The records below must be transcribed precisely and in full.

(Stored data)
= = =

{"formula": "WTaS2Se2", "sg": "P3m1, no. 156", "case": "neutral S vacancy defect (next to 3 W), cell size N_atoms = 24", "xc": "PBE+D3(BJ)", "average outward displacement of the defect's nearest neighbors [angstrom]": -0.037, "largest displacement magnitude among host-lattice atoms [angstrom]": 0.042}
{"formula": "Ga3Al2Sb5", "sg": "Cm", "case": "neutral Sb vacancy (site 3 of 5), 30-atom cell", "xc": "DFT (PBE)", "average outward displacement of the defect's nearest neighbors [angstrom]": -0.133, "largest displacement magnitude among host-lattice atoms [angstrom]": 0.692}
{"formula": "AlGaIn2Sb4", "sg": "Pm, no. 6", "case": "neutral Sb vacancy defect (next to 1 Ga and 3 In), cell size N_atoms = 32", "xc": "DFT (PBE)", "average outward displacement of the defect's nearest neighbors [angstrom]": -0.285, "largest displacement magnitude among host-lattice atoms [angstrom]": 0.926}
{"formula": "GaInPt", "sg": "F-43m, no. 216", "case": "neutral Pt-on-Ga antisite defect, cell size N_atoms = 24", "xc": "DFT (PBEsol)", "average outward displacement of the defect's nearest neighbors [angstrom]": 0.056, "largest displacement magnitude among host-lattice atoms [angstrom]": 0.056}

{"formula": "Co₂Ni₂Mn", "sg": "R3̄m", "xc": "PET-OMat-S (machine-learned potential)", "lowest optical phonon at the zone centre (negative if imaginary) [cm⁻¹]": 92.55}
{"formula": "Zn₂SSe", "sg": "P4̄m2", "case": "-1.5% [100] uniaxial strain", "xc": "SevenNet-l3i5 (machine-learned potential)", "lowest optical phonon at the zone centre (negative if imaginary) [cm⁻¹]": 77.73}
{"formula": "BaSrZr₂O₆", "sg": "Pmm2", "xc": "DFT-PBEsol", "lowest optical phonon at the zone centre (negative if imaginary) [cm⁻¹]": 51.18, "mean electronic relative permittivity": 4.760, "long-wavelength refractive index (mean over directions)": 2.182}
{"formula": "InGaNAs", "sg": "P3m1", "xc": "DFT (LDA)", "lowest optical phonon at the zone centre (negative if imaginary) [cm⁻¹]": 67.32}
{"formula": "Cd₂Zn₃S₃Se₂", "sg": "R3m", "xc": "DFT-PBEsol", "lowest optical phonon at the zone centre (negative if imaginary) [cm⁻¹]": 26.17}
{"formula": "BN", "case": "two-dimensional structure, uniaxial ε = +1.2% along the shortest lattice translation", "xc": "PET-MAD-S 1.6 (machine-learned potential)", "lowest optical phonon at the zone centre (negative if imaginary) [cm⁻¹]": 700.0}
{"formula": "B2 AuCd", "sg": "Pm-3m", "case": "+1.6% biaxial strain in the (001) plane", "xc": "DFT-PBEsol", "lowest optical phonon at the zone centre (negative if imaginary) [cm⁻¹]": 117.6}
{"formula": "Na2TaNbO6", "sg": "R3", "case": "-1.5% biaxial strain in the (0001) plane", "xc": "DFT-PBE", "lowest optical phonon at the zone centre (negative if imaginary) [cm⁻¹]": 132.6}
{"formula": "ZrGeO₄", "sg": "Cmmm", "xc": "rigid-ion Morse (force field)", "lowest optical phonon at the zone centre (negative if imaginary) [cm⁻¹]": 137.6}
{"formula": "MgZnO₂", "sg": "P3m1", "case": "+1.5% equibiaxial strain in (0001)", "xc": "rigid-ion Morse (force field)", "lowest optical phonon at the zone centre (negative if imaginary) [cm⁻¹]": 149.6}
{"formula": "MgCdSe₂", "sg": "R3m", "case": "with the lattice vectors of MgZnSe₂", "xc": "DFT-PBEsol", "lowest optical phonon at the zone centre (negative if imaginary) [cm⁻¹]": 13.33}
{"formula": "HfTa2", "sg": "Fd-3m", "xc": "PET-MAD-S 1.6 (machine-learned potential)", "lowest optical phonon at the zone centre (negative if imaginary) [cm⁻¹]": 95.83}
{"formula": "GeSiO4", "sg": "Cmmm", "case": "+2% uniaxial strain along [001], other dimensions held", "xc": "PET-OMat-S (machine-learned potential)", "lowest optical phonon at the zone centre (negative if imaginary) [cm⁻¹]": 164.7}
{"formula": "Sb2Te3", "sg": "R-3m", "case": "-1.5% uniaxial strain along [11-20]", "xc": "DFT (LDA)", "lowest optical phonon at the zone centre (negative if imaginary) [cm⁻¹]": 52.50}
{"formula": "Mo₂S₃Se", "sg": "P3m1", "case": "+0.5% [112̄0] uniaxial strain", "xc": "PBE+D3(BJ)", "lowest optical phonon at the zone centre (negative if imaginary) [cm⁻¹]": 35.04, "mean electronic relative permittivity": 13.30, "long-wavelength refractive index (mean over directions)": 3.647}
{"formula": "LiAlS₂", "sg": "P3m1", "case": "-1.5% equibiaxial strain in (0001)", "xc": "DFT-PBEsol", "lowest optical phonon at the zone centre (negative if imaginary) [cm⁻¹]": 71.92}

= = =

== RESULT BELOW ==
{"formula": "WTaS2Se2", "sg": "P3m1, no. 156", "case": "neutral S vacancy defect (next to 3 W), cell size N_atoms = 24", "xc": "PBE+D3(BJ)", "average outward displacement of the defect's nearest neighbors [angstrom]": -0.037, "largest displacement magnitude among host-lattice atoms [angstrom]": 0.042}
{"formula": "Ga3Al2Sb5", "sg": "Cm", "case": "neutral Sb vacancy (site 3 of 5), 30-atom cell", "xc": "DFT (PBE)", "average outward displacement of the defect's nearest neighbors [angstrom]": -0.133, "largest displacement magnitude among host-lattice atoms [angstrom]": 0.692}
{"formula": "AlGaIn2Sb4", "sg": "Pm, no. 6", "case": "neutral Sb vacancy defect (next to 1 Ga and 3 In), cell size N_atoms = 32", "xc": "DFT (PBE)", "average outward displacement of the defect's nearest neighbors [angstrom]": -0.285, "largest displacement magnitude among host-lattice atoms [angstrom]": 0.926}
{"formula": "GaInPt", "sg": "F-43m, no. 216", "case": "neutral Pt-on-Ga antisite defect, cell size N_atoms = 24", "xc": "DFT (PBEsol)", "average outward displacement of the defect's nearest neighbors [angstrom]": 0.056, "largest displacement magnitude among host-lattice atoms [angstrom]": 0.056}

{"formula": "Co₂Ni₂Mn", "sg": "R3̄m", "xc": "PET-OMat-S (machine-learned potential)", "lowest optical phonon at the zone centre (negative if imaginary) [cm⁻¹]": 92.55}
{"formula": "Zn₂SSe", "sg": "P4̄m2", "case": "-1.5% [100] uniaxial strain", "xc": "SevenNet-l3i5 (machine-learned potential)", "lowest optical phonon at the zone centre (negative if imaginary) [cm⁻¹]": 77.73}
{"formula": "BaSrZr₂O₆", "sg": "Pmm2", "xc": "DFT-PBEsol", "lowest optical phonon at the zone centre (negative if imaginary) [cm⁻¹]": 51.18, "mean electronic relative permittivity": 4.760, "long-wavelength refractive index (mean over directions)": 2.182}
{"formula": "InGaNAs", "sg": "P3m1", "xc": "DFT (LDA)", "lowest optical phonon at the zone centre (negative if imaginary) [cm⁻¹]": 67.32}
{"formula": "Cd₂Zn₃S₃Se₂", "sg": "R3m", "xc": "DFT-PBEsol", "lowest optical phonon at the zone centre (negative if imaginary) [cm⁻¹]": 26.17}
{"formula": "BN", "case": "two-dimensional structure, uniaxial ε = +1.2% along the shortest lattice translation", "xc": "PET-MAD-S 1.6 (machine-learned potential)", "lowest optical phonon at the zone centre (negative if imaginary) [cm⁻¹]": 700.0}
{"formula": "B2 AuCd", "sg": "Pm-3m", "case": "+1.6% biaxial strain in the (001) plane", "xc": "DFT-PBEsol", "lowest optical phonon at the zone centre (negative if imaginary) [cm⁻¹]": 117.6}
{"formula": "Na2TaNbO6", "sg": "R3", "case": "-1.5% biaxial strain in the (0001) plane", "xc": "DFT-PBE", "lowest optical phonon at the zone centre (negative if imaginary) [cm⁻¹]": 132.6}
{"formula": "ZrGeO₄", "sg": "Cmmm", "xc": "rigid-ion Morse (force field)", "lowest optical phonon at the zone centre (negative if imaginary) [cm⁻¹]": 137.6}
{"formula": "MgZnO₂", "sg": "P3m1", "case": "+1.5% equibiaxial strain in (0001)", "xc": "rigid-ion Morse (force field)", "lowest optical phonon at the zone centre (negative if imaginary) [cm⁻¹]": 149.6}
{"formula": "MgCdSe₂", "sg": "R3m", "case": "with the lattice vectors of MgZnSe₂", "xc": "DFT-PBEsol", "lowest optical phonon at the zone centre (negative if imaginary) [cm⁻¹]": 13.33}
{"formula": "HfTa2", "sg": "Fd-3m", "xc": "PET-MAD-S 1.6 (machine-learned potential)", "lowest optical phonon at the zone centre (negative if imaginary) [cm⁻¹]": 95.83}
{"formula": "GeSiO4", "sg": "Cmmm", "case": "+2% uniaxial strain along [001], other dimensions held", "xc": "PET-OMat-S (machine-learned potential)", "lowest optical phonon at the zone centre (negative if imaginary) [cm⁻¹]": 164.7}
{"formula": "Sb2Te3", "sg": "R-3m", "case": "-1.5% uniaxial strain along [11-20]", "xc": "DFT (LDA)", "lowest optical phonon at the zone centre (negative if imaginary) [cm⁻¹]": 52.50}
{"formula": "Mo₂S₃Se", "sg": "P3m1", "case": "+0.5% [112̄0] uniaxial strain", "xc": "PBE+D3(BJ)", "lowest optical phonon at the zone centre (negative if imaginary) [cm⁻¹]": 35.04, "mean electronic relative permittivity": 13.30, "long-wavelength refractive index (mean over directions)": 3.647}
{"formula": "LiAlS₂", "sg": "P3m1", "case": "-1.5% equibiaxial strain in (0001)", "xc": "DFT-PBEsol", "lowest optical phonon at the zone centre (negative if imaginary) [cm⁻¹]": 71.92}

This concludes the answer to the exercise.